**What this task involves**
Pick out each line of the records in which the word "medium" appears.

(Saved entries)
=== Begin Enclosure ===

* OsSi (Pm-3m), missing osmium atom: r2SCAN + dilute-defect thermodynamics (remark: not checked against measurements) effective formation energy at low temperature (stoichiometric crystal) 0.80 eV
* Cu(111) with adsorbed AlH3(N(CH3)3): r2SCAN+rVV10//rev-vdW-DF2 (remark: the same calculation in rev-vdW-DF2 missed its lab check) adsorption energy (negative if bound) -2.00 eV, formation energy (against Al(s), CH4(g), NH3(g) and H2(g)) 0.93 eV
* gas-phase dissociation SiMe3(NC4H8) → SiMe3 + NC4H8, ligand: pyrrolidino: ωB97M-V//ωB97X-D3(BJ) (remark: not checked against measurements) bond dissociation energy at 0 K 4.12 eV
* [NbO(O2)(OH)(H2O)3] species in an aqueous medium, distorted pentagonal bipyramidal, singlet, ligand bound by 2 O; ligand, in any protonation state: peroxide: B3LYP-D4/C-PCM with no outer waters shortest bond length from Nb to the ligand's O 1.999 Å, longest bond length from Nb to the ligand's O 2.005 Å, bond length from Nb to oxo 1.741 Å, bond length from Nb to hydroxide 2.003 Å, shortest bond length from Nb to water 2.228 Å, longest bond length from Nb to water 2.470 Å
* the second transition state in the aqueous cleavage of the Si-N bond of Si(NHSiH3)2(OH)-NHSiH3 (a cluster model of silicon nitride) by NH3, 3 further explicit waters, etchant at 1 mol/L, associative path; at this point: Si-N breaks: B3LYP-D4/C-PCM Si-N distance (bond to the leaving group) 2.361 Å, magnitude of the imaginary frequency 128 cm-1
* amorphous HfO2 with 6.7 OH per nm², carrying the product of Ru(tmm)(CO)3 → Ru(tmm)(CO)2* + CO, H2 adsorbed, lateral cell area: 1.19 nm²: ωB97M-V//r2SCAN+rVV10 (remark: not checked against measurements; one patch of a glass that a learned potential made) molecular adsorption energy (negative if bound) -0.17 eV
* AgPPd5 (P4/mmm), r2SCAN-relaxed structure: r2SCAN + Boltzmann transport with a constant mean free path (remark: this method missed its lab check; the bands' parts of the mean Hall coefficient nearly cancel, so unequal scattering could change even its sign) apparent carrier density from the size of the mean Hall coefficient at 295 K 3.80 ×10²² cm⁻³, Hall mobility at 295 K per nm of mean free path 1.26 cm²/(V s)
* Li2Pt (P6/mmm): r²SCAN (remark: not checked against measurements; the phonons aren't converged; the lattice has imaginary phonons at 295 K in one or more functionals) product ρλ of resistivity and mean free path (constant mean free path, along a) 26.2 ×10⁻¹⁶ Ω m², product ρλ of resistivity and mean free path (constant mean free path, along c) 6.71 ×10⁻¹⁶ Ω m², product ρλ of resistivity and mean free path (constant mean free path, averaged over directions) 13.3 ×10⁻¹⁶ Ω m²
* rutile O2Ti (P42/mnm), titanium-site silver, net magnetization 0 μB (q = +1), 1 μB (q = 0): HSE06 (remark: the same atoms are lower as another defect; depends on the cell's size; the host also self-traps holes; such barriers missed their lab check, and real ones can be far lower) classical capture barrier from the configuration-coordinate curves (hole capture at charge 0) 0.01 eV, Marcus capture barrier (hole capture at charge 0) 0.01 eV
* substitutional Cl on the Si sublattice at the (211) twin boundary in C11b MoSi2, solute replacing Si at 2.5 Å from the GB plane, coverage of 1 atom per 0.85 nm²: r²SCAN (remark: not checked against measurements) segregation energy from a substitutional site in bulk MoSi2 (negative if bound) -0.71 eV
* wurtzite-type ZnO with sodium substituted on 4.17% and aluminum on 4.17% of the cation sites, zero stress, one Zn44Na2Al2O48 special quasirandom structure (SQS), single-domain: PBEsol (remark: not checked against measurements) piezoelectric constant e33 1.21 C/m², piezoelectric constant e31 -0.61 C/m², piezoelectric constant e15 -0.48 C/m², piezoelectric constant e31,f of a clamped film -1.23 C/m²
* interstitial H near the a-HfO2/a-InGaZnO4 interface, d = 5.6 Å from interface 2 into a-HfO2, bonding: 1 O (q = +1), 2 Hf (q = -1): TASK (remark: one site in one model; one charge is only metastable; the same calculation in HSE06 missed its lab check) transition level above valence band of amorphous InGaZnO4 (+1/-1) 3.07 eV
* Ge-Si bond oxidation in an aqueous medium with H2O2 as the oxidizing agent (SiGe represented by a GeH(SiH3)(OH)-SiH3 cluster), microsolvated by 3 additional H2O, c(etchant) = 1 mol/L, oxidation in multiple steps: LC-ωPBE-D3(BJ)/SMD//B3LYP-D4 (remark: this method missed its lab check) Gibbs energy of the product complex relative to the separated reactants (25 °C) -423.5 kJ/mol
* a-Al2O3 slab with 7.2 surface OH per nm², reaction O-H* + MoOCl4 → O-MoOCl3* + HCl at a full inhibitor layer of aniline (bound by aniline + OH* → C6H6N* + H2O; 4.5 per nm²), less one molecule per cell,, lateral cell area: 1.11 nm²: rev-vdW-DF2//r2SCAN+rVV10 (remark: not checked against measurements; from a constrained structure, not a true saddle; one patch of a glass that a learned potential made; the slab has a lower form; the true top may be higher) transition-state energy (relative to the separated reactants) 0.88 eV, activation barrier (from the adsorbed state) 1.80 eV, shift of the transition-state energy by the inhibitor (inhibited less uninhibited surface, each at its best site) 1.87 eV
* the gas-phase ion-pair formation e⁻ + SiCpF3 → SiF3⁻ + Cp⁺ + e⁻: PBE0-D3(BJ)//ωB97X-D3(BJ) (remark: not checked against measurements) thermochemical threshold energy at 0 K 9.31 eV
* process Al(acac)Cl_ad → AlCl_ad + acac_ad on RhAl(110) (mixed Al/Rh termination), acac: acetylacetonate: harmonic transition-state theory on rev-vdW-DF2 (remark: this method missed its lab check on barriers; no saddle was found on the path) log10 of the forward rate constant in s⁻¹ (200 °C) 4.4, log10 of the forward rate constant in s⁻¹ (300 °C) 6.5, log10 of the forward rate constant in s⁻¹ (400 °C) 7.8, log10 of the backward rate constant in s⁻¹ (300 °C, per site at unit coverages) 13.0
* 2-atom Pd cluster on bare NiSi(010), in the setting Pnma, whose b is the shortest axis, lowest-energy structure found, surface reactions included: r2SCAN+rVV10 (remark: this method missed its lab check; may include a change of the surface itself; it reacts with the surface, and a lower structure may well be missing; the thin slab distorts; the surface is metastable, as it has a lower form) binding energy per atom against isolated adatoms (positive if bound) 0.02 eV, binding energy per atom against free atoms (positive if bound) 5.36 eV
* clean Ge(001)-(2×1) apart from the reaction site, reaction H* + H* → H2(g) (recombinative desorption) at neighbouring atoms of two dimers in one row (Ge-H and Sn-H), 2.56 nm² slab cell: RPBE//r2SCAN+rVV10 (remark: not checked against measurements) reaction energy (to the separated products) 0.14 eV, reaction energy (to the adsorbed products, before desorption) 0.24 eV, desorption energy of the gaseous product -0.10 eV
* adsorption layer of CH3O on the (210) facet of TiSi (silicon termination, cell edges b < c < a), simulation cell of 0.97 nm² in the surface plane: RPBE//rev-vdW-DF2 (remark: not checked against measurements; the surface itself rearranges; at best metastable in rev-vdW-DF2) mean formation energy per adsorbate (12.3 per nm², against CH4(g), H2O(g) and H2(g)) 1.66 eV
* the gas-phase reaction MoOCl4 + Si(OOH)(OSiH3)3 → MoO(OOSi(OSiH3)3)Cl3 + HCl, second reactant: a molecular model of a hydroperoxide; surface modeled: silica: r2SCAN-D4//ωB97X-D3(BJ) (remark: not checked against measurements) activation enthalpy at 298 K (from separated reactants, singlet path) -4.3 kJ/mol
* gas-phase reaction e + SnOCl2 → SnOCl + Cl⁺ + 2e: ωB97M-V//ωB97X-D3(BJ) (remark: not checked against measurements) thermochemical threshold energy at 0 K 15.71 eV
* gas-phase reaction e + GeCl4 → GeCl3 + Cl⁺ + 2e: PBE0-D3(BJ)//ωB97X-D3(BJ) (remark: not checked against measurements) thermochemical threshold energy at 0 K 16.68 eV
* Mo(C6H6)2 adsorbed on bare Cu2O(111), coverage 0.81 per nm², intact: r2SCAN+rVV10 (remark: not checked against measurements; at best metastable, as a reacted form is lower in r2SCAN+rVV10) adsorption energy (negative if bound) -1.37 eV
* gaseous SiCl2(CO), name: carbonyldichlorosilicon: ωB97M-V without VV10//ωB97X-D3(BJ) (remark: not checked against measurements) mean static electronic polarizability 10.8 Å³
* NH2/H-terminated Si(100)-(2×1) (one of each per dimer, all NH2 on the same side of the dimer row), band of the Si-N stretch of NH2 bonded to Si (mixed with the motion of the slab's own bonds; 4 modes per cell), lateral cell size 1.2 nm²: r2SCAN+rVV10 harmonic wavenumber of the band's lowest mode 794 cm-1, harmonic wavenumber of the band's highest mode 816 cm-1
* reaction Rh(MeCp)(chd)* + O* → Rh(chd)* + cyclo[C(CH3)(O)CHCHCHCH]* on Rh(111), chd: 1,3-cyclohexadiene: harmonic transition-state theory on rev-vdW-DF2 (remark: this method missed its lab check on barriers; the path may rise further; only an estimate, as no saddle converged) log10 of the forward rate constant in s⁻¹ (200 °C, per site at unit coverages) 9.5, log10 of the forward rate constant in s⁻¹ (300 °C, per site at unit coverages) 9.9, log10 of the forward rate constant in s⁻¹ (400 °C, per site at unit coverages) 10.2, log10 of the backward rate constant in s⁻¹ (300 °C, per site at unit coverages) 0.7
* amorphous In-Zn oxide (In:Zn = 1:3), Zn atom (neighbours O at 1.82, 1.84 and 1.96 Å; nearest metal Zn at 2.68 Å; 2.73 Å from the defect) at an O vacancy (charge +2; the missing O was bonded to 1 In and 3 Zn; nearest metals In at 2.1 Å, Zn at 2.3 Å, Zn at 2.7 Å, Zn at 3.1 Å and Zn at 3.2 Å): LAK ΔSCF on r2SCAN geometries (remark: not checked against measurements; a learned potential made the glass; without the cell's charged background, about 0.2 eV higher per unit of positive charge) core-level Zn 2p binding-energy shift (relative to its element's mean in the defect-free film) 0.59 eV
* the gas-phase reaction Ti(C5Me5)(OiPr)3 → Ti(C5Me5)(OH)(OiPr)2 + propene: PBE0-D3(BJ) (remark: not checked against measurements) reaction enthalpy at 298 K 83.8 kJ/mol, reaction entropy at 298 K and 1 bar 185 J/(mol K)
* GaInO4Zn (R3m), indium-site antimony: r²SCAN Bader charge of the Sb atom (defect charge +2) 3.02 e
* elementary step CF2O* + * → CF2* + O* on Ir(211): harmonic transition-state theory on rev-vdW-DF2 (remark: this method missed its lab check on barriers) log10 of the forward rate constant in s⁻¹ (200 °C) 4.2, log10 of the forward rate constant in s⁻¹ (300 °C) 5.7, log10 of the forward rate constant in s⁻¹ (400 °C) 6.7, log10 of the backward rate constant in s⁻¹ (300 °C, per site at unit coverages) 0.4, log10 of the reaction probability per collision from the gas (300 °C) -1.9
* gas-phase silylation Ru(C2H5)Cp(CO)2 + SiH4 → Ru(C2H5)(SiH3)(CO)2 + CpH: ωB97X-D3(BJ) activation entropy at 298 K and 1 bar (from separated reactants, singlet path) -153.2 J/(mol K), zero-point contribution to the activation enthalpy (from separated reactants, singlet path) 1.1 kJ/mol
* two-atom system of uncharged C and Ne in free space, most stable electronic state found, E = 0 for the dissociated atoms: scalar-relativistic r2SCAN (remark: not checked against measurements) interaction energy (0.3 Å apart) 669.1 eV, interaction energy (0.35 Å apart) 476.8 eV, interaction energy (0.4 Å apart) 341.5 eV, interaction energy (0.45 Å apart) 245.7 eV, interaction energy (0.5 Å apart) 178.1 eV, interaction energy (0.6 Å apart) 96.26 eV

=== End Enclosure ===

**Result of the task**
* [NbO(O2)(OH)(H2O)3] species in an aqueous medium, distorted pentagonal bipyramidal, singlet, ligand bound by 2 O; ligand, in any protonation state: peroxide: B3LYP-D4/C-PCM with no outer waters shortest bond length from Nb to the ligand's O 1.999 Å, longest bond length from Nb to the ligand's O 2.005 Å, bond length from Nb to oxo 1.741 Å, bond length from Nb to hydroxide 2.003 Å, shortest bond length from Nb to water 2.228 Å, longest bond length from Nb to water 2.470 Å
* Ge-Si bond oxidation in an aqueous medium with H2O2 as the oxidizing agent (SiGe represented by a GeH(SiH3)(OH)-SiH3 cluster), microsolvated by 3 additional H2O, c(etchant) = 1 mol/L, oxidation in multiple steps: LC-ωPBE-D3(BJ)/SMD//B3LYP-D4 (remark: this method missed its lab check) Gibbs energy of the product complex relative to the separated reactants (25 °C) -423.5 kJ/mol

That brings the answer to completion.